**YOUR TASK**
From the entries below, copy out every line with "Answer" in it.

Stored items:
{"formula": "Zn8TeSe7", "sg": "F-43m", "case": "H interstitial, in the growth that favours it most", "xc": "ML-r2SCAN with HSE06 band edges", "remark": "further charges may be stable", "ΔE_f(q = +1) with the Fermi energy at the VBM [eV]": 0.98}
{"formula": "Mo5Bi17O23(PO4)5", "sg": "Cm", "xc": "ML-r2SCAN shifted to the HSE06 gap", "E_onset (direct absorption, α = 10/μm) [eV]": 2.78}
{"formula": "Al18Fe3Cu8Si3", "sg": "P3c1", "xc": "ML-r2SCAN meta-GGA", "logarithmic volume derivative of the magnetic moment": 5.80}
{"formula": "Y5AuIr2", "sg": "I4/mcm", "xc": "ML-r2SCAN meta-GGA", "estimated band gap including spin-orbit coupling [eV]": 0.00}
{"formula": "AuInHfO5", "sg": "P2_1", "xc": "ML-r2SCAN shifted to the HSE06 gap", "E_onset (direct absorption, α = 10/μm) [eV]": 3.84}
{"formula": "RbAgThSe3", "sg": "Cmcm", "xc": "ML-r2SCAN+rVV10 shifted to the HSE06 gap", "maximum theoretical PV efficiency for a 0.5-micrometer-thick absorber (direct absorption only) [%]": 4.3}
{"formula": "cadmium(II) sulfide", "sg": "P6_3mc", "case": "S-on-Cd antisite, in the growth that favours it most", "xc": "ML-r2SCAN+rVV10 with HSE06 band edges", "remark": "further charges may be stable", "ΔE_f(q = +2) with the Fermi energy at the VBM [eV]": 1.13}
{"formula": "Te18H16O4S2", "sg": "P-1", "xc": "ML-r2SCAN+rVV10", "conduction-band density-of-states effective mass [m_e]": 1.37}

| Crystal | Functional | Valence-band edge of the film above that of the substrate [eV] |
|---|---|---|
| BaSrTi<sub>2</sub>O<sub>6</sub>(100) (I4mm) [perovskite (110)] grown on SrMg<sub>2</sub>Sb<sub>2</sub>(0001) (P-3m1) | ML-r²SCAN+rVV10 with HSE06 band edges | -3.3 |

Q: What does ML-r2SCAN give for Sr24Ga6GePd2 in R-3m?
A: The phonon-limited resistivity at 300 K is 139 μΩ cm.

Task: estimate the ML-r2SCAN result for VCuSi2 in P4/nmm.
Answer: phonon-limited resistivity at 300 K 31.5 μΩ cm

Task: estimate the ML-r2SCAN result for CsAu4S3 in P4/mmm.
Answer: phonon-limited resistivity at 300 K 79 μΩ cm

Task: estimate the ML-r2SCAN result for Th5Np3S8 in R-3m.
Answer: phonon-limited resistivity at 300 K 40.0 μΩ cm

Task: estimate the ML-PBEsol result for Mg8Ag6Al in R-3.
Answer: phonon-limited resistivity at 300 K 7.6 μΩ cm

Q: What does ML-r2SCAN give for Zr4N3 in C2/m?
A: The phonon-limited resistivity at 300 K is 43.8 μΩ cm.

Task: estimate the ML-r2SCAN result for MoCoP2 in P63/mmc.
Answer: phonon-limited resistivity at 300 K 27.1 μΩ cm

Task: estimate the ML-PBEsol result for Dy6Ga3N7 in P-6.
Answer: phonon-limited resistivity at 300 K 36.5 μΩ cm

Q: What does ML-r2SCAN give for Ca5N2 in C2/m?
A: The phonon-limited resistivity at 300 K is 14.3 μΩ cm.

Q: What does ML-PBEsol give for YAgSn in P63mc?
A: The phonon-limited resistivity at 300 K is 28.6 μΩ cm.

Q: What does ML-r2SCAN give for Zr3InC in Pm-3m?
A: The phonon-limited resistivity at 300 K is 39.8 μΩ cm.

Task: estimate the ML-r2SCAN result for Nb15S4N3 in P4/nmm.
Answer: phonon-limited resistivity at 300 K 59 μΩ cm

Task: estimate the ML-PBEsol + spin-orbit coupling result for YSc2 in Cmcm.
Answer: phonon-limited resistivity at 300 K 87 μΩ cm

Q: What does ML-r2SCAN give for Y2OsGa3 in Cm?
A: The phonon-limited resistivity at 300 K is 65 μΩ cm.

Task: estimate the ML-PBEsol + spin-orbit coupling result for YbSc2 in P63/mmc.
Answer: phonon-limited resistivity at 300 K 78 μΩ cm

Q: What does ML-r2SCAN give for Yb4Mn2Zn3Cu2Ni in P422?
A: The phonon-limited resistivity at 300 K is 46.3 μΩ cm.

Estimates, from a fitted model

Table. ML-estimated polycrystalline Young's modulus [GPa].
NaAlSe1.75S0.25: 32
TiNbInW intermetallic: 200
Mn3MgAl4: 150
TbLiGe (terbium lithium germanide) (P4/nmm, #129): 110
Mg2.99Y0.01Sb1.48Bi0.52: 38
Li2CoGe (lithium cobalt germanide): 110
Hf6AlSiNi4: 190
Gd3TaO7 (gadolinium tantalum oxide): 190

- rhombohedral F2In3 (R-3m, rhombohedral), (01-15)-oriented surface: ML-DFT (r2SCAN) electron work function 3.86 eV
- Hg0.5Zn0.5Te/Hg0.5625Mg0.4375Te heterostructure (substrate: In0.75Ga0.25Sb(001)): ML-HSE06 + spin-orbit coupling (remark: this method failed a lab check) E_v(Hg0.5Zn0.5Te) - E_v(Hg0.5625Mg0.4375Te) 0.28 eV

## SrPd5(0001) [P6/mmm]/SrAgP(10-10) [P6_3/mmc] interface
ML-r2SCAN+rVV10 with HSE06 band edges results
remark: this method failed a lab check
Schottky barrier to the conduction band: 1.0 eV

## I4/mcm Ta2Ni(211) on R-3m CuFeO2(11-20)
ML-r2SCAN+rVV10 with HSE06 band edges results
remark: this method failed a lab check
Schottky barrier to the conduction band: 0.8 eV

## Rh(100) [Fm-3m]/BaTiO3(110) [P4mm] interface
ML-r2SCAN+rVV10 with HSE06 band edges results
remark: this method failed a lab check
Schottky barrier to the conduction band: 0.2 eV

## Co2MnGe(100) [Fm-3m]/K2O(111) [Fm-3m] interface
ML-r2SCAN+rVV10 with HSE06 band edges results
remark: this method failed a lab check
Schottky barrier to the conduction band: 2.0 eV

{"formula": "Y₀.₄₁Si₀.₃₉Al₀.₂O₁.₆₉₅ glass", "xc": "ML-HSE06", "remark": "a learned potential made the glass", "predicted electronic band gap taking tail states into account [eV]": 5.63}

# Properties predicted by machine learning (not simulated directly)

| compound | theory | remark | electron barrier from the first layer into the second [eV] |
|---|---|---|---|
| interface of BaSnO<sub>3</sub> with SrZrO<sub>3</sub>, coherently strained to (001)-oriented PrScO<sub>3</sub> | an ML model of a dielectric-dependent hybrid + spin-orbit coupling | this method failed a lab check | 2.6 |
| β-Al0.25In0.25Ga1.5O3/β-AlGaO3 on β-In0.25Ga1.75O3(001) | an ML model of a dielectric-dependent hybrid + spin-orbit coupling | this method failed a lab check | 0.8 |
| interface of β-Al<sub>0.25</sub>Ga<sub>1.75</sub>O<sub>3</sub> with β-Al<sub>1.25</sub>In<sub>0.25</sub>Ga<sub>0.5</sub>O<sub>3</sub>, coherently strained to (010)-oriented β-Al<sub>0.5</sub>Ga<sub>1.5</sub>O<sub>3</sub> | an ML model of a dielectric-dependent hybrid + spin-orbit coupling | this method failed a lab check | 0.5 |
| SrZrO3/KTaO3 on NdGaO3(001) | an ML model of a dielectric-dependent hybrid + spin-orbit coupling | this method failed a lab check | -1.9 |
| interface of PbZrO<sub>3</sub> with Sr<sub>0.5</sub>Ca<sub>0.5</sub>HfO<sub>3</sub>, coherently strained to (001)-oriented Sr<sub>0.5</sub>Pb<sub>0.5</sub>Sn<sub>0.75</sub>Ti<sub>0.25</sub>O<sub>3</sub> | an ML model of a dielectric-dependent hybrid + spin-orbit coupling | this method failed a lab check | 1.9 |
| interface of Y<sub>0.5</sub>Bi<sub>0.5</sub>Sc<sub>0.75</sub>Lu<sub>0.25</sub>O<sub>3</sub> with LaAl<sub>0.75</sub>In<sub>0.25</sub>O<sub>3</sub>, coherently strained to (001)-oriented LaAl<sub>0.75</sub>In<sub>0.25</sub>O<sub>3</sub> | an ML model of a dielectric-dependent hybrid + spin-orbit coupling | this method failed a lab check | 1.0 |
| interface of NaNbO<sub>3</sub> with SrZr<sub>0.5</sub>Sn<sub>0.5</sub>O<sub>3</sub>, coherently strained to (001)-oriented SrTiO<sub>3</sub> | an ML model of a dielectric-dependent hybrid + spin-orbit coupling | this method failed a lab check | 3.0 |
| PbHfO3/KNbO3 on BaTiO3(001) | an ML model of a dielectric-dependent hybrid + spin-orbit coupling | this method failed a lab check | -0.9 |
Estimates, from a fitted model

Columns: ML-estimated total thermal conductivity [W/(m K)]; ML-estimated melting point [K]; ML-estimated Debye temperature θ_D [K]; ML-estimated average volume per atom [Å³]
Al0.8In0.2As: 12.4 1586 348 23.6
As4In12P6Te3: 3.84 1157 230 28.0
Cu5IKO10V2: 1.75 1242 325 14.11
Br12Cr3Cs2Na: 0.55 780 133 31.6
HgLaNiRhY3: 3.21 1110 194 24.7
AsMgBi: 2.62 825 179 26.8
magnesium methanide (Mg2C): 20.3 1838 795 13.51
DyGdPt: 7.0 1721 177 24.7
BiClO2Zn: 1.50 1080 230 17.66
LuGG (Lu3Ga5O12): 7.4 2114 505 11.35
LiY0.9Er0.1F4: 4.74 1092 420 11.94
CoPPt: 12.3 1383 327 12.56
Cd0.92Zn0.08Te: 2.84 1278 164 32.9
dichlorodioxomolybdenum(VI) (MoO2Cl2) (Pmc2_1): 2.18 557 220 21.2
CaSn2Sb2: 1.76 1022 212 30.0
Nd4.95Lu0.05O9 (P2_1/c): 2.96 2346 378 15.13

Formula	Symmetry	System	Method	Result
rhombohedral SrHfBi2O6	R-3	-	ML-r²SCAN, of the electrons alone, at long wavelengths	refractive index anisotropy (Δn) 0.162
trigonal Zn2MnMg2Ca2F14	P-31c	temp. 300 K	ML-r²SCAN+U	lattice contribution to the thermal conductivity with 100 nm grains 2.99 W/mK
orthorhombic GaLi2H5	Cmcm	-	ML-r²SCAN	energy separation between the two highest valence bands 0.171 eV
tetragonal Mg2NaRb2H7	I4/mmm	-	ML-r²SCAN	gap to the next-higher conduction band 0.40 eV
monoclinic NbLi4KO5	C2/m	-	ML-r²SCAN shifted to the HSE06 gap	direct optical absorption onset E_onset at 1 μm⁻¹ 5.83 eV
hexagonal BaSb	P6_3/mmc	-	ML-r²SCAN+rVV10	E_coh 3.69 eV atom⁻¹
orthorhombic Bi2ZrCs2	Ibam	-	ML-r²SCAN+rVV10 shifted to the HSE06 gap	birefringence at 589 nm 0.84
tetragonal RbSeF5	I4/m	-	ML-r²SCAN shifted to the HSE06 gap	Abbe number Vd 38.0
At the ML-r2SCAN+rVV10 level, the orthorhombic YGe3(010)/tetragonal TaAs(001) interface, lattice match 2 (remark: this method failed a lab check) shows an ideal work of separation of 4.3 J m⁻².

At the ML-r2SCAN+rVV10 with HSE06 band edges level, the PdBi2/1L antimonene contact (remark: this method failed a lab check) shows an electron injection barrier of 0.6 eV.

According to ML-r2SCAN+rVV10 and HSE06, MnC6N2H4Br2 [P21] has a static dielectric constant ε0 of 4.6.

According to ML-r2SCAN with HSE06 band edges, a Nd-on-Sr substitution in SrSiN2 [P21/c] (in the growth environment that most promotes this defect) (remark: further charges may be stable) has an energy of defect formation with the Fermi level at the gap centre of 0.3 eV.

According to ML-r2SCAN with HSE06 band edges, ErZn12 on a 4H-SiC(000-1) substrate (remark: this method failed a lab check; 4f levels left out) has an electron injection barrier of 2.6 eV.

At the ML-DFT (r2SCAN) level, Cs2AgLuF6 [Fm-3m] shows an effective mass of electrons of 0.5 m_e.

At the ML-r2SCAN with HSE06 band edges level, a S-on-P substitution in BaCuSi2P3 [P21/m] (in the growth environment that most promotes this defect) (remark: further charges may be stable) shows an energy of defect formation with the Fermi level at the gap centre of 1.4 eV.

According to ML-r2SCANh, Bi2Sc4O9 [P1] has a static dielectric constant ε0 of 19.

At the ML-DFT (r2SCAN) level, Ni2SnP [Pnma] shows a modulus of rigidity of 57 GPa.

At the ML-DFT (r2SCAN) level, a neutral C vacancy in GeSn3C4 [Cm] (C-rich) shows a formation enthalpy of 0.8 eV.

According to ML-r2SCAN with HSE06 band edges, YRh5 on a 3C-SiC(100) substrate (remark: this method failed a lab check) has an electron injection barrier of 0.6 eV.

According to ML-DFT (r2SCAN), a Ca2ZnCuN(100) slab [P4/mmm] has a surface energy γ of 0.8 J m⁻².

According to ML-hybrid DFT (HSE06), a-Ga–Si–Sb–Te–S (10 at.% Ga, 23 at.% Si, 22 at.% Sb, 33 at.% Te and 12 at.% S) (remark: a learned potential made the glass) has an estimated Eg (without band tails) of 1.6 eV.

According to ML-hybrid DFT (HSE06), a-La-Si-O-N (cation ratio La:Si = 64:36, N/(N+O) = 0.26) (remark: a learned potential made the glass) has an estimated electronic gap counting tail states of 4.0 eV.

At the ML-hybrid DFT (HSE06) level, Ni6Cu4Be5TiSn4S20 [I-4] shows a formation energy per atom of -0.7 eV per atom.

At the ML model of the study of a defect (r2SCAN+rVV10, against HSE06's band edges) level, interstitial H in Al4Sb3As [Pmn21] (remark: further charges may be stable) shows a mid-gap defect formation energy in the most favourable chemical-potential limit of 1.4 eV.

At the ML-hybrid DFT (HSE06) level, Li9CrN5 [Cmce] shows an estimated E_gap of 2.2 eV.

According to ML-r2SCAN+rVV10, OsSb16Si16Nb47 [P1] has an estimated E_gap of 0.0 eV.

At the ML-r2SCAN+rVV10 with HSE06 band edges level, the Zr-terminated CaZrO3(010) (orthorhombic perovskite type)/Au(111) interface shows an electron injection barrier of 3.0 eV.

According to ML-hybrid DFT (HSE06), GdInI [Pc] has an estimated E_gap of 0.0 eV.

At the ML-r2SCAN with hybrid band edges level, the amorphous Zr0.8Y0.2O1.9/Si3Ge interface (remark: a learned potential made the glass; this method failed a lab check) shows a conduction-band offset (insulator minus the semiconductor) of 1.5 eV.

According to ML-r2SCAN+rVV10, amorphous Si57Y33Ta10 oxide (remark: a learned potential made the glass) has a Young's modulus E of 83 GPa.

At the ML-DFT (r2SCAN) level, a BiTlSiO5(010) slab [P21/c] shows an ionization potential (IP) of 7.0 eV.

At the ML model of a learned potential level, amorphous Si10Sb20Te70 shows a ρ_mass of 5.5 g cm⁻³.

Within ML-r2SCAN+D3, amorphous Sb25Si16Te43Se16 (remark: a learned potential made the glass) is found to have an energy of formation of -0.06 eV atom⁻¹.
Within ML-HSE06, MgMnSiO4 (Imma) is found to have a formation enthalpy of -2.58 eV atom⁻¹.
the TlGd$_3$S$_6$(110) surface (Cmc2$_1$, No. 36) was studied in ML-r²SCAN, where its IP equals 5.68 eV.
Within ML-r²SCAN, the Nb$_2$RhOsP$_2$(101) surface (I-42d, No. 122) is found to have an electron work function of 4.36 eV.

**RESPONSE TO THE EXERCISE**
Answer: phonon-limited resistivity at 300 K 31.5 μΩ cm
Answer: phonon-limited resistivity at 300 K 79 μΩ cm
Answer: phonon-limited resistivity at 300 K 40.0 μΩ cm
Answer: phonon-limited resistivity at 300 K 7.6 μΩ cm
Answer: phonon-limited resistivity at 300 K 27.1 μΩ cm
Answer: phonon-limited resistivity at 300 K 36.5 μΩ cm
Answer: phonon-limited resistivity at 300 K 59 μΩ cm
Answer: phonon-limited resistivity at 300 K 87 μΩ cm
Answer: phonon-limited resistivity at 300 K 78 μΩ cm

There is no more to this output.